• WORK TO BE COMPLETED: Repeat exactly, and only, the lines of the entries below from the one with "expansive) 7.9 eV" through the one with "the reaction 0.52", both ends included.

Stored items
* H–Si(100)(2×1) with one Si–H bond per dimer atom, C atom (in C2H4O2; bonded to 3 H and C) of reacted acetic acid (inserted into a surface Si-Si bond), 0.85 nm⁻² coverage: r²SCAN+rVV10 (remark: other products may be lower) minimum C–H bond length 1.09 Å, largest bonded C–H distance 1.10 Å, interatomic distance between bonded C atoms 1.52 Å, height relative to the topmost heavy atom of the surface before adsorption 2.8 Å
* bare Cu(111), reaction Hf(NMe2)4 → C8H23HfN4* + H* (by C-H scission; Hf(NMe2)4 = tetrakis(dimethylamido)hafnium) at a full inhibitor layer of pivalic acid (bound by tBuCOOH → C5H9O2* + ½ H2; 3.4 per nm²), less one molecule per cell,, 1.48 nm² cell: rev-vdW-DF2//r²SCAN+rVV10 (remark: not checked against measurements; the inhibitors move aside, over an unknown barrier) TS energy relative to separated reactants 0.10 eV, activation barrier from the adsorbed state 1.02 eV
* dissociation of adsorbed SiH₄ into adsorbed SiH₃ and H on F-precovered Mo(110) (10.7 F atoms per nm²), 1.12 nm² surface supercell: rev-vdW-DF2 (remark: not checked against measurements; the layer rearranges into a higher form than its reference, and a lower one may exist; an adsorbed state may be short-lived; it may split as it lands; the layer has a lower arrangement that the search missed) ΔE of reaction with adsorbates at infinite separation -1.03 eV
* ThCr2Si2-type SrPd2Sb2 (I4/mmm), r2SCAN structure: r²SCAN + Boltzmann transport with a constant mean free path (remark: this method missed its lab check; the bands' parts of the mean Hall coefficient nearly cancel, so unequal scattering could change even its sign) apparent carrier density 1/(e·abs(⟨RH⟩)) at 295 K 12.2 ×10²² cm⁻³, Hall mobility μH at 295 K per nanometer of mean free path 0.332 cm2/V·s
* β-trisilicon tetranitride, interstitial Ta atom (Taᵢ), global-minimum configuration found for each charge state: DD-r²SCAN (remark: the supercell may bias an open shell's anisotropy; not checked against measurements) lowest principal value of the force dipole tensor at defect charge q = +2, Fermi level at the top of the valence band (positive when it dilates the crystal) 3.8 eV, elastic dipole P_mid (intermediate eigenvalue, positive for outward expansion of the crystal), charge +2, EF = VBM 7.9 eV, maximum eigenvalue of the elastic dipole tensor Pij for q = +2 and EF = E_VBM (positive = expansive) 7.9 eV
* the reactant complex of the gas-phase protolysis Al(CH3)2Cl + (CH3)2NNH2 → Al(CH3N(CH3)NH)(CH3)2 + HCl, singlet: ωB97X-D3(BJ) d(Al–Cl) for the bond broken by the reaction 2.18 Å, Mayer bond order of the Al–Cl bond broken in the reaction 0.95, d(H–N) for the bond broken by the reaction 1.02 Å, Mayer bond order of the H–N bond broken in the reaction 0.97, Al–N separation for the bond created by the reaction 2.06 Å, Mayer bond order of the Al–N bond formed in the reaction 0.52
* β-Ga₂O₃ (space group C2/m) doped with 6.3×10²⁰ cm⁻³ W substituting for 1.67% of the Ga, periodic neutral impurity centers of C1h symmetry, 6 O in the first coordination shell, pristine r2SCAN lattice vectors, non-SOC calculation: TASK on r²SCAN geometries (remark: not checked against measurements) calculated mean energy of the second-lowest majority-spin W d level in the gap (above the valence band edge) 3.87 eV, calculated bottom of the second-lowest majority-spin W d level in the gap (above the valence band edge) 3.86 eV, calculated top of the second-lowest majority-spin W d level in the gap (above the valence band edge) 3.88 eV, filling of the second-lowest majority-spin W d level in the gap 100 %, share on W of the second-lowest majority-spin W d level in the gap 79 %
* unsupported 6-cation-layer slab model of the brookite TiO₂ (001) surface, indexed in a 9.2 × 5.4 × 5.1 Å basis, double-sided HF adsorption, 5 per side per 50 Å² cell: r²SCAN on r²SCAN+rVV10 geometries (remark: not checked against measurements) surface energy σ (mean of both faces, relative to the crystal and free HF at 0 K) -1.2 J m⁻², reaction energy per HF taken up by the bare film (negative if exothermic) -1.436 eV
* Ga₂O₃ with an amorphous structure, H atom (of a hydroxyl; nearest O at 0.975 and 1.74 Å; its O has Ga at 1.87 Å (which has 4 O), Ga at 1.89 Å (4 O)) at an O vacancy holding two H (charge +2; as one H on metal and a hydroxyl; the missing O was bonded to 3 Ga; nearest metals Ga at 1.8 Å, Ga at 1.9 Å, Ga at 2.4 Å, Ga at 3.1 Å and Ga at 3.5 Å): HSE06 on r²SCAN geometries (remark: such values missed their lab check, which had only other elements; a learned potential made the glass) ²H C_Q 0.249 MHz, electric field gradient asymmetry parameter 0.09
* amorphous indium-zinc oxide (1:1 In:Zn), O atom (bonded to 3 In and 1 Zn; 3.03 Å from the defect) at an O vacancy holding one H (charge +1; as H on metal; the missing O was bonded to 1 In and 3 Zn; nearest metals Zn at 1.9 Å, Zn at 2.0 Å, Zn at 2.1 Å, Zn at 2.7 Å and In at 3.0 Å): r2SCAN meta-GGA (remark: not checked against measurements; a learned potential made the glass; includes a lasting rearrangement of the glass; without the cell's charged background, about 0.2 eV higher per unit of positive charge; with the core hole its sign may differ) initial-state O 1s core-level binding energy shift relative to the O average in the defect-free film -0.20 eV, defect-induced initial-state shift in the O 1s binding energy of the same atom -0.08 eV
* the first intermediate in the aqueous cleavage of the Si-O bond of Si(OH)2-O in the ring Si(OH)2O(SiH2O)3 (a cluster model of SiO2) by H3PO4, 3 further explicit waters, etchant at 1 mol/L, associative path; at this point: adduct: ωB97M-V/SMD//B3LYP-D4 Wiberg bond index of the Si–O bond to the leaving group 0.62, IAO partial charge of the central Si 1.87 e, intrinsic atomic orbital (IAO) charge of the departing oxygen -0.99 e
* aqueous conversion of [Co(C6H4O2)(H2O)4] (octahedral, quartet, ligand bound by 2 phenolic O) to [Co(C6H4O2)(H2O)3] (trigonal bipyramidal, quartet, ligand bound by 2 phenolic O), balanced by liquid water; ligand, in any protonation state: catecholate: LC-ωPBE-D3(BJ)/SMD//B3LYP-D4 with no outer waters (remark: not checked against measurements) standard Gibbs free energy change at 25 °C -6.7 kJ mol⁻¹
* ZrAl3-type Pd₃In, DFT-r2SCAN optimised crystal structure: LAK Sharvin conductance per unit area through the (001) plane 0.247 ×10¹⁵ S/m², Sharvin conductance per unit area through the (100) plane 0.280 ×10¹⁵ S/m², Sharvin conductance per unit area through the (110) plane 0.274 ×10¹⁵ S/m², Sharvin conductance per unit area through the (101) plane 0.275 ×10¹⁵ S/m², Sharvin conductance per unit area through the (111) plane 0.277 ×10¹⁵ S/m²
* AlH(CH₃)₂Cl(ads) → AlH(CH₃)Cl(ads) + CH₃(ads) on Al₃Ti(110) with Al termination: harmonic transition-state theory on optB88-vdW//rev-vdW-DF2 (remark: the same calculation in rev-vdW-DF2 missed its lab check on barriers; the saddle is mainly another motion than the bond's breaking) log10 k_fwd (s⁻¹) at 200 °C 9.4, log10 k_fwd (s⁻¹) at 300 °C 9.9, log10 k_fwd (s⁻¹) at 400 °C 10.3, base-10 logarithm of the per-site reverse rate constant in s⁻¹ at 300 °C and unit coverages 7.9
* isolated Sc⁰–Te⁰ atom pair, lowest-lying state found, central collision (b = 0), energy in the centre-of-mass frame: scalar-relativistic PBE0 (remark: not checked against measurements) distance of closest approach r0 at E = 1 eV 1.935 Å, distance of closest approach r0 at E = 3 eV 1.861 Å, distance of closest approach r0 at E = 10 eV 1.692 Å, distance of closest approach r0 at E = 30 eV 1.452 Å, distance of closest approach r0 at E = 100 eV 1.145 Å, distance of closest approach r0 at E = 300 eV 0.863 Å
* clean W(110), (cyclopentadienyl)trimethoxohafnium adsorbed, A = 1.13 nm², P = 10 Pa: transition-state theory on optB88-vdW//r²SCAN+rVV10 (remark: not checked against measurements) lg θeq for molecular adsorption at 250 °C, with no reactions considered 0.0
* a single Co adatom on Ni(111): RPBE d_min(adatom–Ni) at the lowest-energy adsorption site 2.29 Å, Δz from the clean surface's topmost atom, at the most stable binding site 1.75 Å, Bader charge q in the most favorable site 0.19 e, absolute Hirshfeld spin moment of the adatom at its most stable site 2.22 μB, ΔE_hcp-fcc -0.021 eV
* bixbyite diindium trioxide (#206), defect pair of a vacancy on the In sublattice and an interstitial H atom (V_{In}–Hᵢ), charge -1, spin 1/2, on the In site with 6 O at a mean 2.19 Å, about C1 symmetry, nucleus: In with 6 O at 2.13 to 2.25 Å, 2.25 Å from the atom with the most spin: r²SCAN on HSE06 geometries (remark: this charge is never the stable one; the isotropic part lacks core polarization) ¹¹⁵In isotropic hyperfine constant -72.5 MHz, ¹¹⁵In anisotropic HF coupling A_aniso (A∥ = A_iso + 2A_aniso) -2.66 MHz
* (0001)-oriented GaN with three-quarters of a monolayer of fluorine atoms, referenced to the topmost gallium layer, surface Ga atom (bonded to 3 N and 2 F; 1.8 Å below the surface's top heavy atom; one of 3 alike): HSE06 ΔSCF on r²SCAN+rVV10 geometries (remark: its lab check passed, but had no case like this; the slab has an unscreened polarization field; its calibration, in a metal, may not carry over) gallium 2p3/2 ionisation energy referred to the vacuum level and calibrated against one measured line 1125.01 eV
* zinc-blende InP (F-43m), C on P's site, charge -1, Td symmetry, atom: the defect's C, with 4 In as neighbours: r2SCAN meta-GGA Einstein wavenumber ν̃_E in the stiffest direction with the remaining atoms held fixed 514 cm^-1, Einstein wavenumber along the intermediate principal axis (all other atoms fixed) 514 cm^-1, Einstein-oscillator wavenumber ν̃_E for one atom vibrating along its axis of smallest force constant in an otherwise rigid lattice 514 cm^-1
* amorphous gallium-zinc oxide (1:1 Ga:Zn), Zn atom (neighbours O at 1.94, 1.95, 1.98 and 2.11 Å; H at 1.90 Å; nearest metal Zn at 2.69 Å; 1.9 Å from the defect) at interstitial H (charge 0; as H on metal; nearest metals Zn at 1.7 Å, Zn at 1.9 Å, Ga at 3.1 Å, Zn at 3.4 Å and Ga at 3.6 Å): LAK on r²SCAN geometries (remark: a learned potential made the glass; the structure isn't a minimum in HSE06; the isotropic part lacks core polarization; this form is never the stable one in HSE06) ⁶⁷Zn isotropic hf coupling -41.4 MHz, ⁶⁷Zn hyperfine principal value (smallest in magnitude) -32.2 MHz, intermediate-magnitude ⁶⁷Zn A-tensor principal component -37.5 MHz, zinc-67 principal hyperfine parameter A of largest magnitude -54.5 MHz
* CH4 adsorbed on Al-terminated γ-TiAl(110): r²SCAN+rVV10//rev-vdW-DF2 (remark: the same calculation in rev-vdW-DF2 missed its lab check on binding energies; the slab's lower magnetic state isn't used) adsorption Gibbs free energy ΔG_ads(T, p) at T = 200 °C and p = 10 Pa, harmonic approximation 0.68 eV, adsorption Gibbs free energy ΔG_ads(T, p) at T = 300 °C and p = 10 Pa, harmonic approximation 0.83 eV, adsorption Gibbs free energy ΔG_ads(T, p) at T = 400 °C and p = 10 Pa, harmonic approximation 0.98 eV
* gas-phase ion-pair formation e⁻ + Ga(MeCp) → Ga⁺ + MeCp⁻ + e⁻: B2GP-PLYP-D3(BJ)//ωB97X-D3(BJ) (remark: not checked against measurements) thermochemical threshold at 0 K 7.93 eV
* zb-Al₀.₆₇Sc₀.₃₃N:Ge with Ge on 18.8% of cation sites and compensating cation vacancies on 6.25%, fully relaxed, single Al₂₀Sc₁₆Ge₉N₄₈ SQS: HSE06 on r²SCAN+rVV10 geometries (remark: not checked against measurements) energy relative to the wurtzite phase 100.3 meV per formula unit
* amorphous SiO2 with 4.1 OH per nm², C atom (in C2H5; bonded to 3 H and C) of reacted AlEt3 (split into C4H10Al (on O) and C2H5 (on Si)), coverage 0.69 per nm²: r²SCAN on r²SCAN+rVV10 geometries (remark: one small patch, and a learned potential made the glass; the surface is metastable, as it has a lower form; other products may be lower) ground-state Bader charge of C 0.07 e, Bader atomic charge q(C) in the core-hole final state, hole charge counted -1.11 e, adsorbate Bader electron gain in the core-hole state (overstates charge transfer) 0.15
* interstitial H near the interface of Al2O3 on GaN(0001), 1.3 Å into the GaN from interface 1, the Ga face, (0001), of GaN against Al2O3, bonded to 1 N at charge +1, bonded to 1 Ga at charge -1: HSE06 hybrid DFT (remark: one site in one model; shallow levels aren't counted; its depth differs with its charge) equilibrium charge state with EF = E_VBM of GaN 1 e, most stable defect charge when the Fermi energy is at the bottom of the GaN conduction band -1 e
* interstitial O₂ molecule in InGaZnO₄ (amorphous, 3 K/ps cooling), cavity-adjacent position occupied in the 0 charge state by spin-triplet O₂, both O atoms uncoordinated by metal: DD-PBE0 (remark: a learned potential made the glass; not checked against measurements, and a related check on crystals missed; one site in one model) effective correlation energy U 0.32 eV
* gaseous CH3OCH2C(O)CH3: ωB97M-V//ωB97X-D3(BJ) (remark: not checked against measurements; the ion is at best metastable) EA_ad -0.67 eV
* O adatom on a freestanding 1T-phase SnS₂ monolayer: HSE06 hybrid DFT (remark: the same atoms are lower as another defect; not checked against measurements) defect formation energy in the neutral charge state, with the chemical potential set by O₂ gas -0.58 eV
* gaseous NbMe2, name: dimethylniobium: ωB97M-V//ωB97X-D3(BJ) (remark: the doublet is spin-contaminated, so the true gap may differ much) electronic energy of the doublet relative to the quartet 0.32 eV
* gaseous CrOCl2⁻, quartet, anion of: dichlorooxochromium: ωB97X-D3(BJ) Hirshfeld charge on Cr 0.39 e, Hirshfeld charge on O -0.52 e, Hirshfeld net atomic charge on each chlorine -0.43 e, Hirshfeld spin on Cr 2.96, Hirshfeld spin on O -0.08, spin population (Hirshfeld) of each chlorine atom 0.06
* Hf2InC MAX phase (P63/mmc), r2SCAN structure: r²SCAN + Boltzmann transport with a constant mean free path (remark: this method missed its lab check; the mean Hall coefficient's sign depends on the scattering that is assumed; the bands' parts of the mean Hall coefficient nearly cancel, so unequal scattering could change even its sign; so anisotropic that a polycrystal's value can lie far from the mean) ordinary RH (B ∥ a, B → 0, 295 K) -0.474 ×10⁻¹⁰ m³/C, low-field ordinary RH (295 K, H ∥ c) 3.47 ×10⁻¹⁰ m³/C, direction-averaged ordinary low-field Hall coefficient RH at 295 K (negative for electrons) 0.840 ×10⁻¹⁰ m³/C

• WRITTEN RESPONSE:
* β-trisilicon tetranitride, interstitial Ta atom (Taᵢ), global-minimum configuration found for each charge state: DD-r²SCAN (remark: the supercell may bias an open shell's anisotropy; not checked against measurements) lowest principal value of the force dipole tensor at defect charge q = +2, Fermi level at the top of the valence band (positive when it dilates the crystal) 3.8 eV, elastic dipole P_mid (intermediate eigenvalue, positive for outward expansion of the crystal), charge +2, EF = VBM 7.9 eV, maximum eigenvalue of the elastic dipole tensor Pij for q = +2 and EF = E_VBM (positive = expansive) 7.9 eV
* the reactant complex of the gas-phase protolysis Al(CH3)2Cl + (CH3)2NNH2 → Al(CH3N(CH3)NH)(CH3)2 + HCl, singlet: ωB97X-D3(BJ) d(Al–Cl) for the bond broken by the reaction 2.18 Å, Mayer bond order of the Al–Cl bond broken in the reaction 0.95, d(H–N) for the bond broken by the reaction 1.02 Å, Mayer bond order of the H–N bond broken in the reaction 0.97, Al–N separation for the bond created by the reaction 2.06 Å, Mayer bond order of the Al–N bond formed in the reaction 0.52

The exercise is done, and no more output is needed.